*WORK INSTRUCTION*
The data below should be duplicated in full, unchanged.

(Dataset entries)
First-principles data

With CCSD(T)//PBE0-D3(BJ), we obtain for the gas-phase reaction Bi(NMe2)3 + HF → BiF(NMe2)2 + HNMe2 (remark: not checked against measurements) a ΔH_rxn at 298 K of -55.8 kJ mol⁻¹. With r²SCAN+rVV10, we obtain for the reaction O-H* + AlMe2(OiPr) → O-AlMe(OiPr)* + CH4 (first ligand exchange) on (010)-oriented β-Ga2O3 with a hydroxylated surface, 5.8 terminal and 5.8 bridge-bonded OH per nm² (A = 1.37 nm² per surface cell) a net Bader charge of the reacting H atom at the saddle point of 0.43 e, a net Bader charge of the reacting Al atom at the saddle point of 2.50 e and a net Bader charge of the reacting C atom at the saddle point of -0.67 e. Calculations on the reaction SiH2Cl2* → SiHCl2* + H* on Si-terminated CoSi2(111) precovered with 6.3 CH2CHCH2 per nm² (in-plane cell area 1.12 nm²) with harmonic transition-state theory on r²SCAN+rVV10//rev-vdW-DF2 (remark: the same calculation in rev-vdW-DF2 missed its lab check on clean surfaces' barriers; the surface itself rearranges; the search may have missed a lower arrangement of the layer; the barrier may be too low, as DFT didn't follow the whole path; a lower path may have been missed) yield a log10 of the forward rate constant in s⁻¹ at 200 °C of -12.1, a log10 of the forward rate constant in s⁻¹ at 300 °C of -7.9, a log10 of the forward rate constant in s⁻¹ at 400 °C of -5.0 and a log10 of the probability of reaction per impinging gas molecule at 300 °C, provided the layer does not block it of -20.2. Calculations on CF2 on the fluorinated (001) surface of monoclinic HfO2 carrying 7.6 bridging F atoms per nm² (coverage 0.95 per nm², reacted: split into CF (on Hf and O) and F (on Hf), 1 C-F bond opened) with rev-vdW-DF2//r²SCAN+rVV10 (remark: not checked against measurements; one of several forms of this termination; the surface is metastable, as it has a lower form; other products may be lower) yield a reactive adsorption energy relative to the gas-phase molecule (negative = exothermic) of -2.58 eV.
## Hf6C5O (space group C2/m), (010) slab, 9.8 Å film
DFT-HSE06 results
electron work function: 3.58 eV

## VNiGe (space group P21/m)
DFT (LDA) results
electronic DOS in a window of about ±0.2 eV centered on the Fermi energy: 0.600 states/eV per atom

## Ca4Fe4P4CN3 (space group I4mm)
DFT-r2SCAN results
electronic DOS in a window of about ±0.4 eV centered on the Fermi energy: 0.403 states/eV per atom
ΔH_mix relative to CaFePN (P4/nmm) and CaFePC (P4/nmm): 9.076 meV/atom

## vanadium monoselenide (VSe) (space group Cmcm), Na substitutional on vanadium, 1 in 16
DFT-PBEsol results
remark: doubtful: the moment doesn't fit the electron count, so bands are partly filled on this k-mesh
net spin magnetic moment per cell: 2.74 μ_B
max. atomic spin moment ms: 2.108 μ_B

## MnCo4Ni4 (space group I4/mmm)
MEAM (force field) results
remark: without LO-TO splitting
highest optical phonon frequency at Γ: 284 cm-1

## Li2CaAg2As2 (space group R-3m), (10-11) slab, 7.5 Å film
r2SCAN+SOC results
conduction band minimum below the vacuum level: 3.07 eV

## YSc2Al3N6 (space group P2/m)
DFT-HSE06 results
remark: doubtful: it includes the strain energy of another functional's geometry
ΔH_mix relative to YSc5N6 (P2/m) and YAl5N6 (P2/m): 160.2 meV/atom

## HfPt6Cu (space group P4/mmm), neutral Cu-on-Pt antisite (next to 4 Hf and 8 Pt), 32-atom cell, from the pure elements
BEEF-vdW results
remark: doubtful: it includes the strain energy of another functional's geometry
defect formation enthalpy ΔHf: 0.36 eV

## Zn2Al7 (space group P-31m), (10-10) slab, 4.2 Å film
DFT-HSE06 results
electronic DOS in a window of about ±0.2 eV centered on the Fermi energy: 0.372 states/eV per atom

## GaAl7N7As (space group Pm), Sc substitutional on Al (site 1 of 7), 1 in 14
SevenNet-0 (machine-learned potential) results
substitutional energy: -0.82 eV

## RhPd2Cu5 (space group I4/mmm), (100) surface, 7.6 Å film
DFT-PBEsol results
electron work function: 4.99 eV

## CoPt2 (space group I4/mmm), (110) slab, 5.7 Å film
DFT-PBEsol results
electronic DOS in a window of about ±0.2 eV centered on the Fermi energy: 1.449 states/eV per atom
spin polarization near the Fermi level: -34.91 %
max. atomic spin moment ms: 2.081 μ_B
Simulation summary

La9Pt26B10 (space group I4mm); r2SCAN; net magnetic moment μ 0.00 Bohr magnetons per atom
TlHg3TiTa3O14 (space group R-3m); r²SCAN+rVV10; net magnetic moment μ 0.00 Bohr magnetons per atom
Cs-K-Cu-Ag compound Cs2KCu44Ag6 (space group P3); r2SCAN; net magnetic moment μ 0.00 Bohr magnetons per atom
Na3(CO3)F (space group R-3c); r²SCAN+rVV10; net magnetic moment μ 0.00 Bohr magnetons per atom
magnesium cobalt aluminum oxide (Mg2CoAl3O8) (space group R-3m); r²SCAN+rVV10; net magnetic moment μ 0.00 Bohr magnetons per atom
TlInTeO6 (space group P321); r²SCAN+rVV10; net magnetic moment μ 0.00 Bohr magnetons per atom
Tc3GeAs6 (space group R-3m); r²SCAN+rVV10; net magnetic moment μ 0.00 Bohr magnetons per atom
Lu-Cu-Ga compound Lu2CuGa3 (space group P3m1); r2SCAN; net magnetic moment μ 0.00 Bohr magnetons per atom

*ANSWER FOR THE TASK*
First-principles data

With CCSD(T)//PBE0-D3(BJ), we obtain for the gas-phase reaction Bi(NMe2)3 + HF → BiF(NMe2)2 + HNMe2 (remark: not checked against measurements) a ΔH_rxn at 298 K of -55.8 kJ mol⁻¹. With r²SCAN+rVV10, we obtain for the reaction O-H* + AlMe2(OiPr) → O-AlMe(OiPr)* + CH4 (first ligand exchange) on (010)-oriented β-Ga2O3 with a hydroxylated surface, 5.8 terminal and 5.8 bridge-bonded OH per nm² (A = 1.37 nm² per surface cell) a net Bader charge of the reacting H atom at the saddle point of 0.43 e, a net Bader charge of the reacting Al atom at the saddle point of 2.50 e and a net Bader charge of the reacting C atom at the saddle point of -0.67 e. Calculations on the reaction SiH2Cl2* → SiHCl2* + H* on Si-terminated CoSi2(111) precovered with 6.3 CH2CHCH2 per nm² (in-plane cell area 1.12 nm²) with harmonic transition-state theory on r²SCAN+rVV10//rev-vdW-DF2 (remark: the same calculation in rev-vdW-DF2 missed its lab check on clean surfaces' barriers; the surface itself rearranges; the search may have missed a lower arrangement of the layer; the barrier may be too low, as DFT didn't follow the whole path; a lower path may have been missed) yield a log10 of the forward rate constant in s⁻¹ at 200 °C of -12.1, a log10 of the forward rate constant in s⁻¹ at 300 °C of -7.9, a log10 of the forward rate constant in s⁻¹ at 400 °C of -5.0 and a log10 of the probability of reaction per impinging gas molecule at 300 °C, provided the layer does not block it of -20.2. Calculations on CF2 on the fluorinated (001) surface of monoclinic HfO2 carrying 7.6 bridging F atoms per nm² (coverage 0.95 per nm², reacted: split into CF (on Hf and O) and F (on Hf), 1 C-F bond opened) with rev-vdW-DF2//r²SCAN+rVV10 (remark: not checked against measurements; one of several forms of this termination; the surface is metastable, as it has a lower form; other products may be lower) yield a reactive adsorption energy relative to the gas-phase molecule (negative = exothermic) of -2.58 eV.
## Hf6C5O (space group C2/m), (010) slab, 9.8 Å film
DFT-HSE06 results
electron work function: 3.58 eV

## VNiGe (space group P21/m)
DFT (LDA) results
electronic DOS in a window of about ±0.2 eV centered on the Fermi energy: 0.600 states/eV per atom

## Ca4Fe4P4CN3 (space group I4mm)
DFT-r2SCAN results
electronic DOS in a window of about ±0.4 eV centered on the Fermi energy: 0.403 states/eV per atom
ΔH_mix relative to CaFePN (P4/nmm) and CaFePC (P4/nmm): 9.076 meV/atom

## vanadium monoselenide (VSe) (space group Cmcm), Na substitutional on vanadium, 1 in 16
DFT-PBEsol results
remark: doubtful: the moment doesn't fit the electron count, so bands are partly filled on this k-mesh
net spin magnetic moment per cell: 2.74 μ_B
max. atomic spin moment ms: 2.108 μ_B

## MnCo4Ni4 (space group I4/mmm)
MEAM (force field) results
remark: without LO-TO splitting
highest optical phonon frequency at Γ: 284 cm-1

## Li2CaAg2As2 (space group R-3m), (10-11) slab, 7.5 Å film
r2SCAN+SOC results
conduction band minimum below the vacuum level: 3.07 eV

## YSc2Al3N6 (space group P2/m)
DFT-HSE06 results
remark: doubtful: it includes the strain energy of another functional's geometry
ΔH_mix relative to YSc5N6 (P2/m) and YAl5N6 (P2/m): 160.2 meV/atom

## HfPt6Cu (space group P4/mmm), neutral Cu-on-Pt antisite (next to 4 Hf and 8 Pt), 32-atom cell, from the pure elements
BEEF-vdW results
remark: doubtful: it includes the strain energy of another functional's geometry
defect formation enthalpy ΔHf: 0.36 eV

## Zn2Al7 (space group P-31m), (10-10) slab, 4.2 Å film
DFT-HSE06 results
electronic DOS in a window of about ±0.2 eV centered on the Fermi energy: 0.372 states/eV per atom

## GaAl7N7As (space group Pm), Sc substitutional on Al (site 1 of 7), 1 in 14
SevenNet-0 (machine-learned potential) results
substitutional energy: -0.82 eV

## RhPd2Cu5 (space group I4/mmm), (100) surface, 7.6 Å film
DFT-PBEsol results
electron work function: 4.99 eV

## CoPt2 (space group I4/mmm), (110) slab, 5.7 Å film
DFT-PBEsol results
electronic DOS in a window of about ±0.2 eV centered on the Fermi energy: 1.449 states/eV per atom
spin polarization near the Fermi level: -34.91 %
max. atomic spin moment ms: 2.081 μ_B
Simulation summary

La9Pt26B10 (space group I4mm); r2SCAN; net magnetic moment μ 0.00 Bohr magnetons per atom
TlHg3TiTa3O14 (space group R-3m); r²SCAN+rVV10; net magnetic moment μ 0.00 Bohr magnetons per atom
Cs-K-Cu-Ag compound Cs2KCu44Ag6 (space group P3); r2SCAN; net magnetic moment μ 0.00 Bohr magnetons per atom
Na3(CO3)F (space group R-3c); r²SCAN+rVV10; net magnetic moment μ 0.00 Bohr magnetons per atom
magnesium cobalt aluminum oxide (Mg2CoAl3O8) (space group R-3m); r²SCAN+rVV10; net magnetic moment μ 0.00 Bohr magnetons per atom
TlInTeO6 (space group P321); r²SCAN+rVV10; net magnetic moment μ 0.00 Bohr magnetons per atom
Tc3GeAs6 (space group R-3m); r²SCAN+rVV10; net magnetic moment μ 0.00 Bohr magnetons per atom
Lu-Cu-Ga compound Lu2CuGa3 (space group P3m1); r2SCAN; net magnetic moment μ 0.00 Bohr magnetons per atom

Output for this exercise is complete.